Of all the lines below, output only those starting at the one with "PBEsol predicts that Ag4Al7" and ending at the one with "PBEsol predicts that La6CSb2", both ends included, exactly as written.

-- Opening Marker --

MACE-MPA-0 (machine-learned potential) predicts that Sc4TiO4Se4 [C2/m, no. 12] (remark: without LO-TO splitting) has a highest zone-center phonon frequency of 546 cm⁻¹.

PET-OMAD-S (machine-learned potential) predicts that BaPtZn3 [I4mm, no. 107] (remark: without LO-TO splitting) has a highest zone-center phonon frequency of 164 cm⁻¹.

PET-MAD-S 1.6+D3(BJ) (machine-learned potential) predicts that PdP2S6 [C2] (remark: without LO-TO splitting) has a highest zone-center phonon frequency of 572 cm⁻¹.

SevenNet-0 (machine-learned potential) gives Au3Cu2 [Immm] (remark: doubtful: it relaxed to a cell whose proportions differ from the given one's by over 8%; without LO-TO splitting) a highest zone-center phonon frequency of 162 cm⁻¹.

PET-OMat-S (machine-learned potential) predicts that CoNi2Cu2 [P-3m1, no. 164] (remark: without LO-TO splitting) has a highest zone-center phonon frequency of 283 cm⁻¹.

PET-MAD-S 1.6 (machine-learned potential) gives ZnNbF6 [R-3, no. 148] (remark: without LO-TO splitting) a highest zone-center phonon frequency of 634 cm⁻¹.

PET-OMat-S+D3(BJ) (machine-learned potential) predicts that WMoS2Se2 [Pmc21] (remark: without LO-TO splitting) has a highest zone-center phonon frequency of 425 cm⁻¹.

PET-OMat-S (machine-learned potential) predicts that Y3Fe2B2N3 [I4/mmm, no. 139] (remark: without LO-TO splitting) has a highest zone-center phonon frequency of 921 cm⁻¹.

PBEsol gives Pt5Ni4 [I4/mmm, no. 139] (remark: without LO-TO splitting) a highest zone-center phonon frequency of 217 cm⁻¹.

SevenNet-l3i5+D3(BJ) (machine-learned potential) gives Sn2PtS6 [C2/m, no. 12] (remark: without LO-TO splitting) a highest zone-center phonon frequency of 321 cm⁻¹.

MACE-MPA-0+D3(BJ) (machine-learned potential) gives B2CS [I-42d, no. 122] (remark: without LO-TO splitting) a highest zone-center phonon frequency of 727 cm⁻¹.

PET-OMat-S (machine-learned potential) predicts that Hf2IrPd [Cmcm, no. 63] (remark: without LO-TO splitting) has a highest zone-center phonon frequency of 171 cm⁻¹.

PET-OMat-S (machine-learned potential) predicts that Y3Cu2In3 [P-62m, no. 189] (remark: without LO-TO splitting) has a highest zone-center phonon frequency of 153 cm⁻¹.

PET-OMat-S (machine-learned potential) gives Ni3Cu4 [C2/m, no. 12] (remark: without LO-TO splitting) a highest zone-center phonon frequency of 290 cm⁻¹.

PBEsol predicts that TaGeSb [P4/nmm, no. 129] (remark: without LO-TO splitting) has a highest zone-center phonon frequency of 237 cm⁻¹.

PBEsol gives Na2ZnPH [P21/m] (remark: without LO-TO splitting) a highest zone-center phonon frequency of 1204 cm⁻¹.

r²SCAN predicts that Rh3Ni [I4/mmm, no. 139] (remark: doubtful; without LO-TO splitting) has a highest zone-center phonon frequency of 244 cm⁻¹.

PBEsol predicts that TaNbInC [P-6m2, no. 187] (remark: without LO-TO splitting) has a highest zone-center phonon frequency of 667 cm⁻¹.

PBEsol predicts that CoNi5 [P4/mmm] (remark: without LO-TO splitting) has a highest zone-center phonon frequency of 299 cm⁻¹.

PBEsol gives Y2ZrRh3 [P-3m1, no. 164] (remark: without LO-TO splitting) a highest zone-center phonon frequency of 190 cm⁻¹.

PET-OMat-S (machine-learned potential) predicts that Mg5MnPt6 [Immm, no. 71] (remark: without LO-TO splitting) has a highest zone-center phonon frequency of 327 cm⁻¹.

MACE-MPA-0 (machine-learned potential) predicts that Rb2VCl4Br2 [I4/mmm, no. 139] (remark: without LO-TO splitting) has a highest zone-center phonon frequency of 310 cm⁻¹.

PET-OMat-S (machine-learned potential) predicts that IrAl6Si2 [P-62m, no. 189] (remark: without LO-TO splitting) has a highest zone-center phonon frequency of 358 cm⁻¹.

SevenNet-l3i5 (machine-learned potential) predicts that AuZnGe [F-43m, no. 216] (remark: without LO-TO splitting) has a highest zone-center phonon frequency of 125 cm⁻¹.

SevenNet-l3i5 (machine-learned potential) predicts that ordered PtGe0.5Si0.5 [Pmma, no. 51] (remark: without LO-TO splitting) has a highest zone-center phonon frequency of 294 cm⁻¹.

PBEsol predicts that NiSbTe [P213] (remark: without LO-TO splitting) has a highest zone-center phonon frequency of 210 cm⁻¹.

PET-OMAD-S+D3(BJ) (machine-learned potential) gives ZrSe2Cl2 [C2/m, no. 12] (remark: without LO-TO splitting) a highest zone-center phonon frequency of 311 cm⁻¹.

rVV10 gives ZrSnS3Se [Cm, no. 8] (remark: without LO-TO splitting) a highest zone-center phonon frequency of 309 cm⁻¹.

PBEsol predicts that Ag4Al7 [C2/m, no. 12] (remark: without LO-TO splitting) has a highest zone-center phonon frequency of 327 cm⁻¹.

PBEsol predicts that La6CSb2 [Fm-3m] (remark: without LO-TO splitting) has a highest zone-center phonon frequency of 340 cm⁻¹.

rVV10 predicts that ZrNiBi [Cmcm, no. 63] (remark: without LO-TO splitting) has a highest zone-center phonon frequency of 244 cm⁻¹.

PBEsol gives Sr3In4Ga2 [C2/m] (remark: without LO-TO splitting) a highest zone-center phonon frequency of 177 cm⁻¹.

-- Closing Marker --

• ANSWER BELOW:
PBEsol predicts that Ag4Al7 [C2/m, no. 12] (remark: without LO-TO splitting) has a highest zone-center phonon frequency of 327 cm⁻¹.

PBEsol predicts that La6CSb2 [Fm-3m] (remark: without LO-TO splitting) has a highest zone-center phonon frequency of 340 cm⁻¹.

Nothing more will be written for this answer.